**WORK ORDER:**
Could you return the full listing, every line exactly as given?

**DATA EXTRACT:**
───
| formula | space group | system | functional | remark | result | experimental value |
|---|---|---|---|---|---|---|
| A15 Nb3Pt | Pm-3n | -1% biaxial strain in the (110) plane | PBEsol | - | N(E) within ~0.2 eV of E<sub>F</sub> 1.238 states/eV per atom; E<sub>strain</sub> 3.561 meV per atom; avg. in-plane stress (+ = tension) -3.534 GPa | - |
───
**SOLUTION FOR THIS EXERCISE:**
| formula | space group | system | functional | remark | result | experimental value |
|---|---|---|---|---|---|---|
| A15 Nb3Pt | Pm-3n | -1% biaxial strain in the (110) plane | PBEsol | - | N(E) within ~0.2 eV of E<sub>F</sub> 1.238 states/eV per atom; E<sub>strain</sub> 3.561 meV per atom; avg. in-plane stress (+ = tension) -3.534 GPa | - |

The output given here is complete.